_PROBLEM STATEMENT:_ What you return should be the line containing "monoclinic Ag₃LaGa₂O₆ (silver" and each line after it to the end of the records, copied exactly.

□ □ □ □

Simulation summary

tetragonal V-Ru compound V₅Ru (P4/mmm) | SevenNet-0 (machine-learned potential) | C44: 21.99 GPa | ν_VRH: 0.424 | speed of sound (longitudinal, polycrystalline): 5.779 km/s | transverse acoustic velocity vT in polycrystalline form: 2.100 km/s | Debye temperature ΘD from the average sound velocity: 298.4 K
orthorhombic MoRe₂B₄ (molybdenum rhenium boride) (Immm), same cell size and shape as MoMn₂B₄ | PBEsol | calculated band gap: 0.00 eV
hexagonal Ce-V compound CeV₂ (P6/mmm) | PBEsol | average DOS within approximately ±0.2 eV of the Fermi level: 1.812 states/eV per atom | Fermi-surface average of vF: 2.298 10⁵ m/s | C11: 149.3 GPa | C12: 107.6 GPa | C13: 67.60 GPa | C33: 114.6 GPa
rhombohedral Hf-Cr-Mn compound Hf₂CrMn₃ (R-3m) | MS0 (remark: doubtful) | average DOS within approximately ±0.2 eV of the Fermi level: 0.659 states/eV per atom | degree of spin polarisation around EF: 4.04 % | maximum atom-resolved spin moment: 1.973 μB
tetragonal Ni-Au-Al compound NiAu₆Al (P4/mmm) | MACE-MPA-0 (machine-learned potential) | K0: 136 GPa
monoclinic Li₂HgSiS₃Se (Cm), ordering with Cm symmetry, 50% of pairs unlike | r2SCAN | ΔEf: -0.95 eV atom⁻¹
LiLa2AuO2Te2 (P-4m2) | RS-DDH | calculated band gap: 2.10 eV
trigonal Ba₂NiLi₃Si₂ (barium nickel lithium silicide) (P3m1) | r2SCAN | K0: 39 GPa
orthorhombic InB₃N₂P₂ (Pmm2), under biaxial strain of -1.5% in the (010) plane | r²SCAN+rVV10 | reflectivity at 589 nm: 31.94 % | refractive index at a wavelength of 589 nm: 3.115 | 589 nm extinction coefficient: 1.173 | refractive index at a wavelength of 193 nm: 2.119 | 193 nm extinction coefficient: 0.731
B2 RhIn, under biaxial strain of +0.5% in the (110) plane | LDA | average DOS within approximately ±0.2 eV of the Fermi level: 0.636 states/eV per atom | Fermi-surface average of vF: 3.659 10⁵ m/s
hexagonal Rb-Pb-Bi compound RbPbBi (P6₃mc) | LDA | C33: 31.96 GPa | C44: 15.71 GPa | ν_VRH: 0.290 | speed of sound (longitudinal, polycrystalline): 2.389 km/s | transverse acoustic velocity vT in polycrystalline form: 1.298 km/s | Debye temperature ΘD from the average sound velocity: 126.6 K
monoclinic CuSn₂Sb₃ (copper tin antimonide) (Cm), under biaxial strain of +1% in the (001) plane | HSE06 | average DOS within approximately ±0.4 eV of the Fermi level: 0.134 states/eV per atom
cubic Ge₂TiSnO₆ (Fm-3m) | SevenNet-0 (machine-learned potential) (remark: without LO-TO splitting) | highest phonon wavenumber at q = 0 (without LO–TO splitting): 905 cm^-1
La2NiSn (Pnma) | MACE-MPA-0 (machine-learned potential) | ΔEf: -0.62 eV atom⁻¹
orthorhombic HfSnMgN (hafnium tin magnesium nitride) (Cmcm), same cell size and shape as HfSnZnN | LDA | average DOS within approximately ±0.2 eV of the Fermi level: 0.350 states/eV per atom
tetragonal Sr₄ZnCdSi₄O₂S₁₂ (P-4), ε = +3% along [100], all other strain components zero | MACE-MPA-0 (machine-learned potential) | energy difference ΔE with respect to the unstrained lattice: 4.658 meV atom⁻¹ | uniaxial stress (tension positive): 2.070 GPa
HfW2 (P63/mmc) | SevenNet-0 (machine-learned potential) | Hill-averaged shear modulus GH: 51.55 GPa | VRH-averaged elastic modulus E: 143.6 GPa | C11: 295.9 GPa | C12: 188.2 GPa | C13: 186.2 GPa | C33: 305.6 GPa
SrPbMgH6 (P3m1) | TM | absorption edge at α = 10 μm⁻¹: 3.009 eV | reflectivity at 589 nm: 24.84 % | refractive index at a wavelength of 589 nm: 2.988 | 589 nm extinction coefficient: 0.000 | refractive index at a wavelength of 193 nm: 1.536 | 193 nm extinction coefficient: 1.703
tetragonal Mn-Fe-Co compound Mn₂Fe₃Co₅ (P4/mmm), P = 6 GPa | PBEsol | mean atomic volume: 10.0 Å³/atom
L10 NiPt (P4/mmm) | r2SCAN | mean atomic volume: 13.1 Å³/atom
monoclinic ZnPbHg₆Se₈ (zinc lead mercury selenide) (Pm) | HSE06 | calculated Eg (direct): 0.975 eV
SrTlB2O6 (R-3) | AM05 | average DOS within approximately ±0.2 eV of the Fermi level: 0.489 states/eV per atom
monoclinic Ag₃LaGa₂O₆ (silver lanthanum gallium oxide) (C2/m), under uniaxial strain of -2% in the [100] direction | HSE06 | calculated Eg (direct): 2.281 eV | energy difference ΔE with respect to the unstrained lattice: 2.657 meV atom⁻¹ | uniaxial stress (tension positive): -3.020 GPa
hexagonal Rb₄KNaSb₂ (rubidium potassium sodium antimonide) (P-6m2) | PBEsol | ΔEf: -0.39 eV atom⁻¹
trigonal AlAsSiS (P3m1) | LAK | hole effective mass mh* harmonically averaged over directions: 0.575 m0 | median energy of optical excitations: 5.537 eV
Ca2MnSe3 (Cmcm), no spin | BLYP | calculated band gap: 0.00 eV
cubic Y₄As₃P (Pm-3m), same cell size and shape as Pu₄As₃P | PBEsol | mean distance to the closest neighbouring atom: 2.859 Å | average nearest-neighbor distance at the 6-coordinate Y site: 2.859 Å
Ga2SnSi3O11 (P1) | r²SCAN+D3(BJ) | electron effective mass m*: 0.59 m0
trigonal Hf₃Br₂Cl₄ (P3m1) | GLLB-SC | calculated band gap: 1.21 eV
monoclinic Al₃Se₂S (C2/c) | PET-MAD-S 1.6 (machine-learned potential) | mean atomic volume: 18.7 Å³/atom
bixbyite-type Ni₂O₃ | HSE06 | maximum atom-resolved spin moment: 1.217 μB
tetragonal Ir-Hg-Ga compound Ir₂HgGa (P4₂/mmc) | AM05 | average DOS within approximately ±0.4 eV of the Fermi level: 0.508 states/eV per atom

□ □ □ □

_EXERCISE SOLUTION:_
monoclinic Ag₃LaGa₂O₆ (silver lanthanum gallium oxide) (C2/m), under uniaxial strain of -2% in the [100] direction | HSE06 | calculated Eg (direct): 2.281 eV | energy difference ΔE with respect to the unstrained lattice: 2.657 meV atom⁻¹ | uniaxial stress (tension positive): -3.020 GPa
hexagonal Rb₄KNaSb₂ (rubidium potassium sodium antimonide) (P-6m2) | PBEsol | ΔEf: -0.39 eV atom⁻¹
trigonal AlAsSiS (P3m1) | LAK | hole effective mass mh* harmonically averaged over directions: 0.575 m0 | median energy of optical excitations: 5.537 eV
Ca2MnSe3 (Cmcm), no spin | BLYP | calculated band gap: 0.00 eV
cubic Y₄As₃P (Pm-3m), same cell size and shape as Pu₄As₃P | PBEsol | mean distance to the closest neighbouring atom: 2.859 Å | average nearest-neighbor distance at the 6-coordinate Y site: 2.859 Å
Ga2SnSi3O11 (P1) | r²SCAN+D3(BJ) | electron effective mass m*: 0.59 m0
trigonal Hf₃Br₂Cl₄ (P3m1) | GLLB-SC | calculated band gap: 1.21 eV
monoclinic Al₃Se₂S (C2/c) | PET-MAD-S 1.6 (machine-learned potential) | mean atomic volume: 18.7 Å³/atom
bixbyite-type Ni₂O₃ | HSE06 | maximum atom-resolved spin moment: 1.217 μB
tetragonal Ir-Hg-Ga compound Ir₂HgGa (P4₂/mmc) | AM05 | average DOS within approximately ±0.4 eV of the Fermi level: 0.508 states/eV per atom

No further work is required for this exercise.